__Task__
Where the material below has a line containing "Al -4.339 5.854 3.492", start repeating exactly, and keep going through the line containing "Al -4.335 2.534 8.228", with no other lines.

__Extracted entries__
Relaxed structures from a DFT study of interstitial N at the coincidence interface of Al3Sc(111) with Ti(0001)

They can include metastable forms and reference structures, such as a clean host or a free molecule. Learned potentials proposed many of the starting structures, and made any amorphous part.

A periodic cell (Al54NSc18Ti48), relaxed in r2SCAN with the first 24 atoms held:
121
Lattice="8.6688 5.0049 0 -8.6688 5.0049 0 -2.8896 1.6683 23.6332" pbc="T T T"
Ti -2.883 1.686 19.965
Ti -1.45 4.169 19.965
Ti -8.686 6.691 19.965
Ti -5.773 6.691 19.965
Ti -2.906 6.691 19.965
Ti 0.006 6.691 19.965
Ti 2.873 6.691 19.965
Ti -4.34 9.174 19.965
Ti 1.44 9.174 19.965
Ti -4.34 4.182 20.167
Ti 1.44 4.182 20.167
Ti -1.45 9.187 20.167
Al -2.848 3.321 22.355
Al -0.052 3.321 22.355
Al -10.119 5.904 22.355
Al -4.34 5.904 22.355
Al 1.44 5.904 22.355
Al -5.738 8.326 22.355
Al -2.941 8.326 22.355
Al 0.041 8.326 22.355
Al 2.838 8.326 22.355
Sc -7.229 5.851 22.47
Sc -1.45 5.851 22.47
Sc 4.329 5.851 22.47
Sc -1.452 2.512 1.144
Al 1.438 2.49 1.116
Al -8.66 5.024 1.119
Al -5.805 5.025 1.117
Al -2.88 5.024 1.118
Al -0.024 5.025 1.116
Al 2.899 5.024 1.119
Al 5.754 5.025 1.116
Sc -4.342 7.516 1.143
Al -1.452 7.495 1.116
Sc 1.438 7.516 1.145
Al 4.327 7.495 1.116
Al -1.454 0.846 3.506
Al -5.79 3.344 3.507
Al -2.895 3.344 3.509
Al -0.011 3.344 3.506
Al 2.886 3.343 3.506
Sc -7.234 5.847 3.483
Sc -1.452 5.847 3.481
Sc 4.325 5.849 3.481
Al -4.342 5.853 3.506
Al 1.437 5.85 3.508
Al -2.902 8.348 3.504
Al -0.006 8.348 3.507
Al 4.327 4.176 5.849
Al -2.9 6.684 5.85
Al -2.899 1.677 5.861
Al -0.019 1.679 5.859
Sc -4.346 4.183 5.884
Al -1.455 4.176 5.861
Sc 1.439 4.175 5.884
Al -5.787 6.682 5.853
Al -0.009 6.68 5.861
Al 2.878 6.682 5.861
Sc -1.458 9.182 5.881
Al 1.434 9.175 5.859
Al -4.349 2.532 8.245
Sc -1.457 2.51 8.23
Al -5.771 5.002 8.249
Al -2.901 5.008 8.225
Al 0.005 4.999 8.245
Al 2.876 5.013 8.225
Al 5.782 5.004 8.248
Sc -4.339 7.518 8.204
Al -1.455 7.532 8.248
Sc 1.433 7.513 8.23
Al -0.039 10 8.233
Al 1.436 2.533 8.25
Sc -7.26 5.832 10.503
Sc -1.465 5.838 10.533
Sc 4.312 5.841 10.533
Al -5.742 3.355 10.642
Al 0.025 3.378 10.642
Al 2.87 3.343 10.651
Al -2.959 3.371 10.66
Al -4.349 5.836 10.65
Al 1.429 5.781 10.661
Al 7.198 5.782 10.651
Al -2.863 8.37 10.669
Al -0.074 8.368 10.653
N -5.751 6.7 11.763
Ti -1.434 2.512 12.824
Ti 1.448 7.53 12.827
Ti -4.286 7.545 12.947
Ti -4.346 2.562 13.031
Ti -5.749 5.045 13.044
Ti 0.034 4.983 13.034
Ti -7.183 7.535 13.042
Ti -2.83 4.999 13.072
Ti 2.904 5.076 13.073
Ti -1.437 7.533 13.051
Ti -2.874 10.021 13.051
Ti -0.066 9.983 13.056
Ti -2.859 1.707 15.248
Ti -8.694 6.705 15.248
Ti 0.036 6.702 15.249
Ti 1.447 9.157 15.249
Ti -1.421 4.151 15.279
Ti -2.89 6.689 15.297
Ti 2.873 6.724 15.277
Ti -4.332 9.187 15.298
Ti -4.324 4.201 15.377
Ti 1.462 4.187 15.378
Ti -5.775 6.691 15.367
Ti -1.454 9.185 15.388
Ti -1.447 2.506 17.632
Ti 1.437 7.521 17.633
Ti -4.33 2.542 17.745
Ti 0.025 5.009 17.745
Ti -4.329 7.523 17.653
Ti -1.443 7.546 17.747
Ti -2.866 10.012 17.748
Ti -0.015 10.013 17.74
Ti -5.756 4.988 17.752
Ti -2.922 5.002 17.753
Ti 2.86 4.997 17.753
Ti -7.238 7.556 17.753

A periodic cell (Al54NSc18Ti48), relaxed in r2SCAN with the first 24 atoms held:
121
Lattice="8.6688 5.0049 0 -8.6688 5.0049 0 -2.8896 1.6683 23.6332" pbc="T T T"
Ti -2.883 1.686 19.965
Ti -1.45 4.169 19.965
Ti -8.686 6.691 19.965
Ti -5.773 6.691 19.965
Ti -2.906 6.691 19.965
Ti 0.006 6.691 19.965
Ti 2.873 6.691 19.965
Ti -4.34 9.174 19.965
Ti 1.44 9.174 19.965
Ti -4.34 4.182 20.167
Ti 1.44 4.182 20.167
Ti -1.45 9.187 20.167
Al -2.848 3.321 22.355
Al -0.052 3.321 22.355
Al -10.119 5.904 22.355
Al -4.34 5.904 22.355
Al 1.44 5.904 22.355
Al -5.738 8.326 22.355
Al -2.941 8.326 22.355
Al 0.041 8.326 22.355
Al 2.838 8.326 22.355
Sc -7.229 5.851 22.47
Sc -1.45 5.851 22.47
Sc 4.329 5.851 22.47
Sc -1.45 2.513 1.137
Al 1.44 2.492 1.11
Al -8.657 5.026 1.111
Al -5.802 5.027 1.11
Al -2.877 5.026 1.113
Al -0.023 5.027 1.111
Al 2.902 5.026 1.113
Al 5.756 5.026 1.112
Sc -4.339 7.518 1.137
Al -1.45 7.496 1.111
Sc 1.44 7.518 1.137
Al 4.33 7.496 1.111
Al -1.449 0.849 3.492
Al -5.786 3.347 3.492
Al -2.888 3.345 3.493
Al -0.006 3.346 3.492
Al 2.888 3.346 3.492
Sc -7.228 5.85 3.466
Al -4.339 5.854 3.492
Sc -1.449 5.85 3.475
Al 1.44 5.857 3.493
Sc 4.33 5.85 3.475
Al -2.899 8.35 3.494
Al -0.001 8.351 3.492
Al -2.887 1.68 5.847
Al -0.005 1.682 5.838
Al -7.227 4.179 5.838
Al -1.446 4.177 5.847
Al 4.329 4.177 5.848
Al -5.781 6.686 5.838
Al -2.9 6.686 5.848
Al 0 6.69 5.847
Al 2.883 6.69 5.847
Sc -4.33 4.178 5.854
Sc 1.441 4.192 5.855
Sc -1.456 9.183 5.855
Al -4.335 2.534 8.228
Sc -1.444 2.514 8.211
Al 1.442 2.561 8.18
Al -5.744 4.994 8.18
Al -2.907 5.006 8.227
Al 0.014 5.01 8.229
Al 2.871 5.01 8.227
Al 5.792 5.006 8.228
Sc -4.34 7.518 8.211
Al -1.45 7.54 8.228
Sc 1.442 7.523 8.21
Al -0.04 10.001 8.179
Sc -7.225 5.852 10.376
Sc -1.447 5.852 10.511
Sc 4.333 5.852 10.511
Al -5.73 3.356 10.639
Al -2.943 3.378 10.642
Al 0.029 3.389 10.64
Al 2.856 3.389 10.64
Al -4.317 5.804 10.639
Al 1.442 5.792 10.641
Al 7.202 5.804 10.639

__Exercise response__
Al -4.339 5.854 3.492
Sc -1.449 5.85 3.475
Al 1.44 5.857 3.493
Sc 4.33 5.85 3.475
Al -2.899 8.35 3.494
Al -0.001 8.351 3.492
Al -2.887 1.68 5.847
Al -0.005 1.682 5.838
Al -7.227 4.179 5.838
Al -1.446 4.177 5.847
Al 4.329 4.177 5.848
Al -5.781 6.686 5.838
Al -2.9 6.686 5.848
Al 0 6.69 5.847
Al 2.883 6.69 5.847
Sc -4.33 4.178 5.854
Sc 1.441 4.192 5.855
Sc -1.456 9.183 5.855
Al -4.335 2.534 8.228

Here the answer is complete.